What to do
Every line of the records below from the line with "Rb4Ho3BiTe8 [R-3m], neutral" up to and including the line with "# Estimates from" must be reproduced exactly, and no line outside that range.

*** Information supplied Section Begins ***

Dy2O11Ti4 in C2/c by ML-HSE06 hybrid DFT => ion-clamped dielectric constant 4.52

formula; functional; remark; result
BaS(100) [Fm-3m]/BaTiO3(100) [P4mm], fit 3; ML-r2SCAN+rVV10; -; closest atomic contact across the interface 2.47 Å
HfPt3/Ge(111) contact; ML-r2SCAN with HSE06 band edges; this method failed a lab check; p-type barrier height 0.00 eV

Output of a DFT surrogate for materials that may not exist

We ran ML-r2SCAN on a neutral Mn vacancy in Ca4As3Mn [Cmmm] (Mn-rich) and found that its formation energy is 1.05 eV.
We ran ML-HSE06 on Cu3InSe4 [I-43m] and found that its predicted band-gap energy is 0.00 eV.
When the Mn–Mo antisite pair in orthorhombic MoMn2P4 [Immm] (charge: 0) is calculated with ML-r2SCAN, the formation energy of a close antisite pair is 0.92 eV.
When Zr3SiN [Fddd] is calculated with ML-r2SCAN, the resistivity ρ at 300 K is 46.4 μΩ-cm.
We ran ML-r2SCAN on trigonal BaHgZnF6 [P312] and found that its predicted band-gap energy is 3.47 eV.
When amorphous aluminum titanium yttrium oxynitride (Ti/(Al+Ti+Y) = 0.3, Y/(Al+Ti+Y) = 0.05, N/(N+O) = 0.39) is calculated with ML-r2SCAN+rVV10 (remark: a learned potential made the glass), the modulus of elasticity in tension is 167 GPa.
We ran ML-r2SCAN+rVV10 on the ZrSeS bilayer (remark: this method failed a lab check) and found that its work of adhesion is 0.278 J/m2.
We ran ML-DD-RSH-CAM on S vacancy in SrHfS3 [Pnma] (remark: further charges may be stable) and found that its (0/+) defect level above the top of the valence band is 2.49 eV.
We ran ML-r2SCAN+U on the monoclinic RbYGeWO6 (001) surface [P21] and found that its γ_surf is 0.18 J/m2.
We ran ML-r2SCAN+rVV10 on orthorhombic Cd3Bi3S2I3O4 [Cmcm] (remark: without LO-TO splitting) and found that its top zone-centre optical mode is 562 cm-1.
We ran ML-r2SCAN+U on V2S5 [P-1] and found that its ion-clamped dielectric constant is 10.2.
When monoclinic La2CdZnTi2O9 [P21/c] is calculated with ML-HSE06, the predicted band-gap energy is 4.31 eV.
CsP2IO8 [#12], V_O⁰ center, O-rich by ML-r2SCAN -> formation energy 1.82 eV
Ca2Ag2NiO2Se2 [#139], V_Ni⁰ center, Ni-rich by ML-r2SCAN -> formation energy 1.45 eV
SrRuGa2 [#62], V_Ru⁰ center, Ru-rich by ML-r2SCAN -> formation energy 1.03 eV
BaTa2O6 [Pnma], neutral O vacancy, O-rich by ML-r2SCAN -> formation energy 6.29 eV
La3Fe4Ga4 [#217], V_La⁰ center, La-rich by ML-r2SCAN -> formation energy 2.67 eV
Er2RhPd [#225], V_Rh⁰ center, Rh-rich by ML-r2SCAN -> formation energy 1.84 eV
LaPdAl [#62], V_Pd⁰ center, Pd-rich by ML-r2SCAN -> formation energy 2.44 eV
Ti3Rh4Ge [#47], V_Ge⁰ center, Ge-rich by ML-r2SCAN -> formation energy 1.08 eV
WMoSi4 [P4/mmm], neutral Mo vacancy, Mo-rich by ML-r2SCAN -> formation energy 3.78 eV
Hf2ZrO6 [#141], V_Hf⁰ center, Hf-rich by ML-r2SCAN -> formation energy 16.21 eV
K2Cu4P3 [#12], V_Cu⁰ center, Cu-rich by ML-r2SCAN -> formation energy 0.61 eV
Tb2InTe [#141], V_Te⁰ center, Te-rich by ML-r2SCAN+rVV10 -> formation energy 4.47 eV
Mn2VAl [#225], v_Al⁰ center, Al-rich by ML-r2SCAN -> formation energy 3.02 eV
PtSnSe4 [#10], V_Se⁰ center, Se-rich by ML-r2SCAN+D4 -> formation energy 1.77 eV
ZnInGaO4 [#74], V_Zn⁰ center, Zn-rich by ML-r2SCAN -> formation energy 6.76 eV
BaAg3Li5 [#63], V_Li⁰ center, Li-rich by ML-r2SCAN -> formation energy 0.65 eV
CaSi [#63], V_Si⁰ center, Si-rich by ML-r2SCAN -> formation energy 1.90 eV
Rb4Ho3BiTe8 [R-3m], neutral Bi vacancy, Bi-rich by ML-r2SCAN+rVV10 -> formation energy 3.61 eV
Ti2MnAl2Cr3 [#174], V_Ti⁰ center, Ti-rich by ML-r2SCAN -> formation energy 2.42 eV
Cu4SeS3 [#31], V_Se⁰ center, Se-rich by ML-r2SCAN -> formation energy 1.13 eV
Mg9V7O16 [#12], v_O⁰ center, O-rich by ML-r2SCAN+U -> formation energy 6.33 eV
Cd5ScN4 [#51], V_N⁰ center, N-rich by ML-r2SCAN -> formation energy -0.23 eV
Tl2Sn2S3 [C2/c], neutral S vacancy, S-rich by ML-r2SCAN+rVV10 -> formation energy 2.16 eV
SrFe2Al9 [P6/mmm], neutral Fe vacancy, Fe-rich by ML-r2SCAN -> formation energy 2.03 eV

# Estimates from a network trained on simulations (not calculations)

With ML-r2SCAN, we obtain for Co3Fe8Ta4Zr (C2/m, No. 12) a volume of 13.4 Å^3/atom. Calculations on In0.25Al0.75P/In0.4375Al0.5625As on GaAs(001) with ML-HSE06 with spin–orbit coupling yield an estimated band gap of In0.4375Al0.5625As of 1.64 eV.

formula, functional, remark, ideal work of separation (W_sep) [J/m^2]
orthorhombic Nb₅B₆(010) on cubic Cu₂O(110), ML-r2SCAN+rVV10, this method failed a lab check, 4.02
monoclinic GdTaO₄(010) on rhombohedral Sb₂Te₂Se(0001), ML-r2SCAN+rVV10, this method failed a lab check, 0.31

*** Information supplied Section Ends ***

Completed task
Rb4Ho3BiTe8 [R-3m], neutral Bi vacancy, Bi-rich by ML-r2SCAN+rVV10 -> formation energy 3.61 eV
Ti2MnAl2Cr3 [#174], V_Ti⁰ center, Ti-rich by ML-r2SCAN -> formation energy 2.42 eV
Cu4SeS3 [#31], V_Se⁰ center, Se-rich by ML-r2SCAN -> formation energy 1.13 eV
Mg9V7O16 [#12], v_O⁰ center, O-rich by ML-r2SCAN+U -> formation energy 6.33 eV
Cd5ScN4 [#51], V_N⁰ center, N-rich by ML-r2SCAN -> formation energy -0.23 eV
Tl2Sn2S3 [C2/c], neutral S vacancy, S-rich by ML-r2SCAN+rVV10 -> formation energy 2.16 eV
SrFe2Al9 [P6/mmm], neutral Fe vacancy, Fe-rich by ML-r2SCAN -> formation energy 2.03 eV

# Estimates from a network trained on simulations (not calculations)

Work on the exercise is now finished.